▶ [What is expected]: Restate all of the entries verbatim.

Saved data entries
Relaxed crystal structures

LaRu2As2 (I4/mmm), relaxed in r2SCAN:
{"group": "I4/mmm", "cell": {"a": 4.175, "c": 10.942}, "sites": [["La", "2a", 0, 0, 0], ["Ru", "4d", 0, 0.5, 0.25], ["As", "4e", 0, 0, 0.362]]}

LaRh5As3 (Cmcm), relaxed in r2SCAN:
{"group": "Cmcm", "cell": {"a": 3.979, "b": 12.492, "c": 12.486}, "sites": [["La", "4c", 0, 0.8392, 0.25], ["Rh", "8f", 0, 0.559, 0.1401], ["Rh", "8f", 0, 0.2033, 0.0743], ["Rh", "4a", 0, 0, 0], ["As", "8f", 0, 0.3858, 0.0457], ["As", "4c", 0, 0.1095, 0.25]]}

LaRu3As2 (P6/mmm), relaxed in r2SCAN:
{"group": "P6/mmm", "cell": {"a": 5.735, "c": 3.683}, "sites": [["La", "1a", 0, 0, 0], ["Ru", "3g", 0.5, 0, 0.5], ["As", "2c", "1/3", "2/3", 0]]}

LaPt2As2 (P4/nmm), relaxed in r2SCAN:
{"group": "P4/nmm", "origin": 2, "cell": {"a": 4.504, "c": 9.767}, "sites": [["La", "2c", 0.25, 0.25, 0.2484], ["Pt", "2a", 0.75, 0.25, 0], ["Pt", "2c", 0.25, 0.25, 0.6159], ["As", "2b", 0.75, 0.25, 0.5], ["As", "2c", 0.25, 0.25, 0.8706]]}

LaRu5As3 (Cmcm), relaxed in r2SCAN:
{"group": "Cmcm", "cell": {"a": 3.999, "b": 12.619, "c": 12.197}, "sites": [["La", "4c", 0, 0.8338, 0.25], ["Ru", "8f", 0, 0.5544, 0.1479], ["Ru", "8f", 0, 0.1996, 0.0699], ["Ru", "4a", 0, 0, 0], ["As", "8f", 0, 0.3835, 0.0454], ["As", "4c", 0, 0.1253, 0.25]]}

Relaxed surfaces of Lu4Hf3O12 (P-1)

Miller indices refer to the conventional cell with roughly a = 6.2 Å, b = 6.3 Å, c = 12.5 Å, alpha = 99.3°, beta = 99.3°, gamma = 99.4°. A slab's termination, or an adsorbate's site, needn't be the most stable one. Unless it was free, the lattice is the bulk crystal's, which may come from another functional.

A (112) slab (24 Hf, 32 Lu and 96 O atoms), relaxed in r2SCAN:
152
Lattice="9.6132 0 0 -0.1335 16.6089 0 0 0 26.5763" pbc="T T F"
O 1.993 2.261 7.921
O 4.357 4.768 7.925
O 1.148 5.518 7.876
O 6.491 10.578 7.949
O 9.016 12.865 7.874
O 5.942 14.013 8.008
O 5.25 1.067 8.132
O 8.005 3.151 8.212
O 0.493 9.354 8.205
O 8.131 16.416 8.245
O 3.725 8.173 8.338
O 3.201 11.299 8.284
Lu 9.509 1.663 8.599
Lu 5.857 3.227 8.633
Hf 2.477 4.177 8.635
Hf 6.173 15.971 8.618
Lu 1.607 7.552 8.682
Lu 0.917 11.396 8.693
Hf 7.201 12.417 8.702
Hf 4.695 10.012 8.791
Hf 3.262 0.885 9.027
Lu 8.841 5.036 9.004
Lu 8.073 9.074 9.043
Lu 3.886 13.345 8.996
Lu -0.066 14.755 8.96
Hf 4.889 6.509 9.125
O 1.367 0.028 9.213
O 4.104 15.545 9.208
O 6.554 5.263 9.319
O 6.036 8.338 9.383
O 1.654 13.422 9.376
O 9.169 7.142 9.485
O 3.706 2.764 9.761
O 8.409 11.056 9.83
O 5.417 12.055 9.826
O 3.088 5.85 9.86
O 0.819 3.855 9.953
O 7.799 13.979 10.025
O 6.362 16.395 10.576
O 9.106 1.632 10.714
O 6.167 2.799 10.754
O 4.227 9.922 10.793
O 1.696 7.966 10.864
O 1.359 11.182 10.894
O 3.254 0.485 11.092
O 5.265 6.609 11.188
O 3.525 13.603 11.229
O 0.402 14.884 11.197
O 8.551 5.328 11.277
O 8.041 8.635 11.303
Hf 1.528 13.169 11.501
Lu 1.061 0.363 11.55
Lu 6.484 4.797 11.619
Hf 9.5 7.208 11.593
Lu 4.583 15.544 11.567
Hf 7.308 1.375 11.719
Lu 5.819 8.634 11.708
Lu 4.018 2.4 11.926
Hf 2.447 9.646 11.903
Hf 0.285 3.766 11.978
Lu 3.255 6.239 12.03
Lu 8.715 10.639 11.985
Lu 4.955 12.031 11.959
Hf 8.025 14.44 12.012
O 1.764 2.391 12.283
O 1.212 5.639 12.333
O 9.162 12.734 12.321
O 6.053 13.991 12.286
O 6.524 10.635 12.421
O 4.447 4.414 12.454
O 8.25 16.431 12.648
O 8.061 3.02 12.748
O 5.629 1.132 12.907
O 3.637 8.263 12.867
O 0.693 9.344 12.879
O 3.131 11.212 13.045
O 1.737 13.645 13.531
O 8.986 7.116 13.669
O 4.175 15.512 13.697
O 1.232 16.594 13.709
O 6.554 5.228 13.828
O 6.231 8.425 13.929
O 0.554 3.834 14.122
O 3.79 2.609 14.243
O 7.958 14.222 14.155
O 3.238 5.857 14.294
O 8.429 10.866 14.29
O 5.319 12.123 14.256
Lu 1.747 2.008 14.546
Hf 4.717 4.481 14.599
Hf 6.457 10.417 14.564
Lu -0.086 12.825 14.617
Lu 5.767 14.217 14.592
Lu 0.984 5.848 14.65
Hf 2.421 15.21 14.674
Hf 7.307 6.873 14.857
Lu 8.663 16.222 14.869
Hf 5.115 1.04 14.984
Lu 8.131 3.451 14.957
Lu 3.941 7.884 15.026
Lu 0.286 9.313 15.009
Hf 3.341 11.688 15.075
O 6.064 2.92 15.299
O 1.344 11.253 15.347
O 6.44 16.222 15.273
O 9.35 1.638 15.389
O 4.466 9.972 15.38
O 1.747 7.763 15.485
O 3.306 0.282 15.712
O 3.51 13.675 15.682
O 8.448 5.449 15.823
O 0.641 14.934 15.783
O 5.509 6.616 15.863
O 8.119 8.462 16
O 4.183 4.393 16.623
O 6.683 10.878 16.551
O 1.914 2.398 16.716
O 6.073 13.801 16.747
O 1.296 5.483 16.815
O 9.065 12.802 16.75
O 5.446 1.106 17.091
O 3.215 11.434 17.2
O 8.445 16.519 17.194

▶ [Answer to the problem]:
Relaxed crystal structures

LaRu2As2 (I4/mmm), relaxed in r2SCAN:
{"group": "I4/mmm", "cell": {"a": 4.175, "c": 10.942}, "sites": [["La", "2a", 0, 0, 0], ["Ru", "4d", 0, 0.5, 0.25], ["As", "4e", 0, 0, 0.362]]}

LaRh5As3 (Cmcm), relaxed in r2SCAN:
{"group": "Cmcm", "cell": {"a": 3.979, "b": 12.492, "c": 12.486}, "sites": [["La", "4c", 0, 0.8392, 0.25], ["Rh", "8f", 0, 0.559, 0.1401], ["Rh", "8f", 0, 0.2033, 0.0743], ["Rh", "4a", 0, 0, 0], ["As", "8f", 0, 0.3858, 0.0457], ["As", "4c", 0, 0.1095, 0.25]]}

LaRu3As2 (P6/mmm), relaxed in r2SCAN:
{"group": "P6/mmm", "cell": {"a": 5.735, "c": 3.683}, "sites": [["La", "1a", 0, 0, 0], ["Ru", "3g", 0.5, 0, 0.5], ["As", "2c", "1/3", "2/3", 0]]}

LaPt2As2 (P4/nmm), relaxed in r2SCAN:
{"group": "P4/nmm", "origin": 2, "cell": {"a": 4.504, "c": 9.767}, "sites": [["La", "2c", 0.25, 0.25, 0.2484], ["Pt", "2a", 0.75, 0.25, 0], ["Pt", "2c", 0.25, 0.25, 0.6159], ["As", "2b", 0.75, 0.25, 0.5], ["As", "2c", 0.25, 0.25, 0.8706]]}

LaRu5As3 (Cmcm), relaxed in r2SCAN:
{"group": "Cmcm", "cell": {"a": 3.999, "b": 12.619, "c": 12.197}, "sites": [["La", "4c", 0, 0.8338, 0.25], ["Ru", "8f", 0, 0.5544, 0.1479], ["Ru", "8f", 0, 0.1996, 0.0699], ["Ru", "4a", 0, 0, 0], ["As", "8f", 0, 0.3835, 0.0454], ["As", "4c", 0, 0.1253, 0.25]]}

Relaxed surfaces of Lu4Hf3O12 (P-1)

Miller indices refer to the conventional cell with roughly a = 6.2 Å, b = 6.3 Å, c = 12.5 Å, alpha = 99.3°, beta = 99.3°, gamma = 99.4°. A slab's termination, or an adsorbate's site, needn't be the most stable one. Unless it was free, the lattice is the bulk crystal's, which may come from another functional.

A (112) slab (24 Hf, 32 Lu and 96 O atoms), relaxed in r2SCAN:
152
Lattice="9.6132 0 0 -0.1335 16.6089 0 0 0 26.5763" pbc="T T F"
O 1.993 2.261 7.921
O 4.357 4.768 7.925
O 1.148 5.518 7.876
O 6.491 10.578 7.949
O 9.016 12.865 7.874
O 5.942 14.013 8.008
O 5.25 1.067 8.132
O 8.005 3.151 8.212
O 0.493 9.354 8.205
O 8.131 16.416 8.245
O 3.725 8.173 8.338
O 3.201 11.299 8.284
Lu 9.509 1.663 8.599
Lu 5.857 3.227 8.633
Hf 2.477 4.177 8.635
Hf 6.173 15.971 8.618
Lu 1.607 7.552 8.682
Lu 0.917 11.396 8.693
Hf 7.201 12.417 8.702
Hf 4.695 10.012 8.791
Hf 3.262 0.885 9.027
Lu 8.841 5.036 9.004
Lu 8.073 9.074 9.043
Lu 3.886 13.345 8.996
Lu -0.066 14.755 8.96
Hf 4.889 6.509 9.125
O 1.367 0.028 9.213
O 4.104 15.545 9.208
O 6.554 5.263 9.319
O 6.036 8.338 9.383
O 1.654 13.422 9.376
O 9.169 7.142 9.485
O 3.706 2.764 9.761
O 8.409 11.056 9.83
O 5.417 12.055 9.826
O 3.088 5.85 9.86
O 0.819 3.855 9.953
O 7.799 13.979 10.025
O 6.362 16.395 10.576
O 9.106 1.632 10.714
O 6.167 2.799 10.754
O 4.227 9.922 10.793
O 1.696 7.966 10.864
O 1.359 11.182 10.894
O 3.254 0.485 11.092
O 5.265 6.609 11.188
O 3.525 13.603 11.229
O 0.402 14.884 11.197
O 8.551 5.328 11.277
O 8.041 8.635 11.303
Hf 1.528 13.169 11.501
Lu 1.061 0.363 11.55
Lu 6.484 4.797 11.619
Hf 9.5 7.208 11.593
Lu 4.583 15.544 11.567
Hf 7.308 1.375 11.719
Lu 5.819 8.634 11.708
Lu 4.018 2.4 11.926
Hf 2.447 9.646 11.903
Hf 0.285 3.766 11.978
Lu 3.255 6.239 12.03
Lu 8.715 10.639 11.985
Lu 4.955 12.031 11.959
Hf 8.025 14.44 12.012
O 1.764 2.391 12.283
O 1.212 5.639 12.333
O 9.162 12.734 12.321
O 6.053 13.991 12.286
O 6.524 10.635 12.421
O 4.447 4.414 12.454
O 8.25 16.431 12.648
O 8.061 3.02 12.748
O 5.629 1.132 12.907
O 3.637 8.263 12.867
O 0.693 9.344 12.879
O 3.131 11.212 13.045
O 1.737 13.645 13.531
O 8.986 7.116 13.669
O 4.175 15.512 13.697
O 1.232 16.594 13.709
O 6.554 5.228 13.828
O 6.231 8.425 13.929
O 0.554 3.834 14.122
O 3.79 2.609 14.243
O 7.958 14.222 14.155
O 3.238 5.857 14.294
O 8.429 10.866 14.29
O 5.319 12.123 14.256
Lu 1.747 2.008 14.546
Hf 4.717 4.481 14.599
Hf 6.457 10.417 14.564
Lu -0.086 12.825 14.617
Lu 5.767 14.217 14.592
Lu 0.984 5.848 14.65
Hf 2.421 15.21 14.674
Hf 7.307 6.873 14.857
Lu 8.663 16.222 14.869
Hf 5.115 1.04 14.984
Lu 8.131 3.451 14.957
Lu 3.941 7.884 15.026
Lu 0.286 9.313 15.009
Hf 3.341 11.688 15.075
O 6.064 2.92 15.299
O 1.344 11.253 15.347
O 6.44 16.222 15.273
O 9.35 1.638 15.389
O 4.466 9.972 15.38
O 1.747 7.763 15.485
O 3.306 0.282 15.712
O 3.51 13.675 15.682
O 8.448 5.449 15.823
O 0.641 14.934 15.783
O 5.509 6.616 15.863
O 8.119 8.462 16
O 4.183 4.393 16.623
O 6.683 10.878 16.551
O 1.914 2.398 16.716
O 6.073 13.801 16.747
O 1.296 5.483 16.815
O 9.065 12.802 16.75
O 5.446 1.106 17.091
O 3.215 11.434 17.2
O 8.445 16.519 17.194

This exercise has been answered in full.